**Task prompt**
All lines below containing the string "thickness" are to be copied.

**Dataset**
________________

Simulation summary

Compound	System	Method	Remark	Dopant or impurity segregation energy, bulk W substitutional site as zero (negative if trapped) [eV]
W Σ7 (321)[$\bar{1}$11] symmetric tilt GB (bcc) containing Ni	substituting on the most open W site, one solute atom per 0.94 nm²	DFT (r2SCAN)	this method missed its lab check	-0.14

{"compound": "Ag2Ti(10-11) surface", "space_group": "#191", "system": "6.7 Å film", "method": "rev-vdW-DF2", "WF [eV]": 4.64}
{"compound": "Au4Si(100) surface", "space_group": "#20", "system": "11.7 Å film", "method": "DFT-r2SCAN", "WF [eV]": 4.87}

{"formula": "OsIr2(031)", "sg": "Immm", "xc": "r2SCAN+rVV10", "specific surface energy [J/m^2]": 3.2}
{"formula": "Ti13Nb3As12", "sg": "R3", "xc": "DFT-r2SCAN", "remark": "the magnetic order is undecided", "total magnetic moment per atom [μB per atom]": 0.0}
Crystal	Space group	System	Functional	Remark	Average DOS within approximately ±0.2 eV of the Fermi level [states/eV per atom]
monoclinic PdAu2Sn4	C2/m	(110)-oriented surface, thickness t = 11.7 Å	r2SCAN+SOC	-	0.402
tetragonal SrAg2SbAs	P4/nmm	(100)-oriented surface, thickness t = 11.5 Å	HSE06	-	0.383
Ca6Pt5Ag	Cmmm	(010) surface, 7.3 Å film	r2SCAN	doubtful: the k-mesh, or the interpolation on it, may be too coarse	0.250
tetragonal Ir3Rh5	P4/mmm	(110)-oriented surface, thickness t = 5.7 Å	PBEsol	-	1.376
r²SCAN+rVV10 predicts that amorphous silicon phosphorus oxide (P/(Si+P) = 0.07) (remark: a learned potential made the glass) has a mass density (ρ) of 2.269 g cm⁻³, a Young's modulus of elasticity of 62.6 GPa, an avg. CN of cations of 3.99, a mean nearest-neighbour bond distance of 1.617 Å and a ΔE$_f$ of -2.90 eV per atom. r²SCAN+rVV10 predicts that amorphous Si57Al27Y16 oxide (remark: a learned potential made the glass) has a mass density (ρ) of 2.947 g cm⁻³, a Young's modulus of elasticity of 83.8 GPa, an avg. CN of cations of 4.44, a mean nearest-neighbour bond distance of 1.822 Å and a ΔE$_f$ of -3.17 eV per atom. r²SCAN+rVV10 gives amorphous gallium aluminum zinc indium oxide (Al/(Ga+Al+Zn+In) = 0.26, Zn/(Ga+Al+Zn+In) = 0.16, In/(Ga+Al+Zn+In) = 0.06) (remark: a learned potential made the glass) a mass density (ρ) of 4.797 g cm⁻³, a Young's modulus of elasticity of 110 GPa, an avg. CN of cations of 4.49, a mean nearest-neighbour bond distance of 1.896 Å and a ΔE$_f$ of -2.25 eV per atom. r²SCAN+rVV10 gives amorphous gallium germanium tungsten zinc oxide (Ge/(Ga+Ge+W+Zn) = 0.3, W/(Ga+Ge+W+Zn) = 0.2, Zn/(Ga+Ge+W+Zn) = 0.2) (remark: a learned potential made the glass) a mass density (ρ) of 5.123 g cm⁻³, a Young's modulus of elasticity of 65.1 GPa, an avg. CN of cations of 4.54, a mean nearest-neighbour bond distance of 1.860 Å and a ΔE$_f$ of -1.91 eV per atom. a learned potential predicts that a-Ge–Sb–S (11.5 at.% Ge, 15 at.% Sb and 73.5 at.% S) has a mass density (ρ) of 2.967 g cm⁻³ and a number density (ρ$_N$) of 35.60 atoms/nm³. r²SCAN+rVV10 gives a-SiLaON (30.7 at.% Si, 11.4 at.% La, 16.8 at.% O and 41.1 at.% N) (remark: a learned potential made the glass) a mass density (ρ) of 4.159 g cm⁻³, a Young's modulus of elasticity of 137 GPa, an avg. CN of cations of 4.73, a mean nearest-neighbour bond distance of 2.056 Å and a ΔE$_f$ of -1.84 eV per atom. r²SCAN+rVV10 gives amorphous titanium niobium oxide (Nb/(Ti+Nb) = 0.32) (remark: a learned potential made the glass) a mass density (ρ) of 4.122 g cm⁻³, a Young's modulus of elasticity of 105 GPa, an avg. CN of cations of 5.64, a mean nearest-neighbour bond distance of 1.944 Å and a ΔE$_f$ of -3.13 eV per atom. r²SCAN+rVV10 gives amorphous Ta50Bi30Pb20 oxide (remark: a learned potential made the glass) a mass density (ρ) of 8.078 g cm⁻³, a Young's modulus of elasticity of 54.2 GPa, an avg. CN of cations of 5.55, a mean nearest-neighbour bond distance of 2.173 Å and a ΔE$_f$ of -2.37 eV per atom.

________________

**Response for this exercise**
monoclinic PdAu2Sn4	C2/m	(110)-oriented surface, thickness t = 11.7 Å	r2SCAN+SOC	-	0.402
tetragonal SrAg2SbAs	P4/nmm	(100)-oriented surface, thickness t = 11.5 Å	HSE06	-	0.383
tetragonal Ir3Rh5	P4/mmm	(110)-oriented surface, thickness t = 5.7 Å	PBEsol	-	1.376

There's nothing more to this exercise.